**Exercise aim:** From the line containing "[PBEsol+SOC] fcc palladium(111)" down to the line containing "[r2SCAN+D3(BJ)] AlCl3 (aluminum" in the records below, reproduce every line exactly, ends included, and omit all others.

*** Opening Records for the exercise ***

Simulation summary

[PBEsol+SOC] fcc palladium(111) surface, film thickness 9.0 Å: density of states N(E) averaged over approximately EF ± 0.2 eV = 2.103 states/eV per atom
[PBE] ordered Zr0.25Hf0.25Ti0.5N (C2/m): formation enthalpy = -1.81 eV per atom
[optB86b-vdW] diamond cubic silicon(001) surface, H-terminated 5.5 Å slab: calculated smallest valence-to-conduction band gap at the same k-point = 2.059 eV; vs experiment: bulk Si (Fd-3m): smallest direct gap = 3.3 eV (approximate direct optical transition threshold)
[r2SCAN] NaYS2 (sodium yttrium sulfide) (R-3m), (11-20) slab, film thickness 3.9 Å: surface energy σ = 0.77 J/m2
[PBE] TaNb2CN2 (Immm), Hf substituting for Nb, 10% Hf: length of lattice vector a = 3.145 Å, b-axis length = 4.445 Å, unit-cell parameter c = 9.485 Å, ⟨d⟩ from the doped site to its 6 NNs = 2.225 Å, volumetric strain based on volume per atom = 0.670 %
[SevenNet-l3i5 (machine-learned potential)] Ti4PdPt3Ge4 (P-43m), neutral Vac(Pt), 24-site supercell, all Δμ = 0 relative to the elemental phases: formation enthalpy = 2.58 eV
[TPSS] Mg2SiGeO6 (Cm) (remark: doubtful: it includes the strain energy of another functional's geometry): alloy formation enthalpy from the C2/m parent compounds MgGeO3 and MgSiO3 = 15.76 meV per atom
[PBE+D3(BJ)] MoSSe (Cm), nanosheet, 2L (remark: doubtful): E_vac − E_CBM = 4.04 eV
[PBEsol] MoN (molybdenum mononitride) (P6_3/mmc), Nb(Mo) (site 2 of 2), 1-in-16 replacement: density of states N(E) averaged over approximately EF ± 0.4 eV = 0.430 states/eV per atom
[r2SCAN+D3(BJ)] AlCl3 (aluminum chloride) (C2/m), nanosheet, 1 ML: me* = 1.29 m0
[PBEsol] KCaCO3F, (11-20) slab, around 8 angstroms thick, outermost oxygen swapped out for selenium: average nearest-neighbor distance = 1.818 Å, geometric thickness (center to center of the outermost atoms) = 8.568 Å, nearest-neighbor distance between a substituted site and the rest of the film = 1.874 Å
[PBE] TiNbRu2(110) surface (P4/mmm), film thickness 6.5 Å: WF = 4.62 eV
[PBE] WC-type NbN (P-6m2), neutral N interstitial, 36-atom cell, Nb-rich: formation enthalpy = 6.30 eV
[r2SCAN] NiAgIn(11-20) surface (P3m1), film thickness 8.9 Å: surface energy σ = 0.91 J/m2
[r2SCAN] MgBe4SSe4 (Imm2), Br substituting for S, 1 in 5: length of lattice vector a = 3.714 Å, b-axis length = 3.699 Å, unit-cell parameter c = 26.79 Å, ⟨d⟩ from the doped site to its 4 NNs = 2.609 Å, volumetric strain based on volume per atom = 1.025 %
[PBEsol+D3] Ge2N2O (Imm2), (110) surface, 8.8 Å film: E_vac − E_CBM = 5.01 eV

*** Closing Records for the exercise ***

**Task result:**
[PBEsol+SOC] fcc palladium(111) surface, film thickness 9.0 Å: density of states N(E) averaged over approximately EF ± 0.2 eV = 2.103 states/eV per atom
[PBE] ordered Zr0.25Hf0.25Ti0.5N (C2/m): formation enthalpy = -1.81 eV per atom
[optB86b-vdW] diamond cubic silicon(001) surface, H-terminated 5.5 Å slab: calculated smallest valence-to-conduction band gap at the same k-point = 2.059 eV; vs experiment: bulk Si (Fd-3m): smallest direct gap = 3.3 eV (approximate direct optical transition threshold)
[r2SCAN] NaYS2 (sodium yttrium sulfide) (R-3m), (11-20) slab, film thickness 3.9 Å: surface energy σ = 0.77 J/m2
[PBE] TaNb2CN2 (Immm), Hf substituting for Nb, 10% Hf: length of lattice vector a = 3.145 Å, b-axis length = 4.445 Å, unit-cell parameter c = 9.485 Å, ⟨d⟩ from the doped site to its 6 NNs = 2.225 Å, volumetric strain based on volume per atom = 0.670 %
[SevenNet-l3i5 (machine-learned potential)] Ti4PdPt3Ge4 (P-43m), neutral Vac(Pt), 24-site supercell, all Δμ = 0 relative to the elemental phases: formation enthalpy = 2.58 eV
[TPSS] Mg2SiGeO6 (Cm) (remark: doubtful: it includes the strain energy of another functional's geometry): alloy formation enthalpy from the C2/m parent compounds MgGeO3 and MgSiO3 = 15.76 meV per atom
[PBE+D3(BJ)] MoSSe (Cm), nanosheet, 2L (remark: doubtful): E_vac − E_CBM = 4.04 eV
[PBEsol] MoN (molybdenum mononitride) (P6_3/mmc), Nb(Mo) (site 2 of 2), 1-in-16 replacement: density of states N(E) averaged over approximately EF ± 0.4 eV = 0.430 states/eV per atom
[r2SCAN+D3(BJ)] AlCl3 (aluminum chloride) (C2/m), nanosheet, 1 ML: me* = 1.29 m0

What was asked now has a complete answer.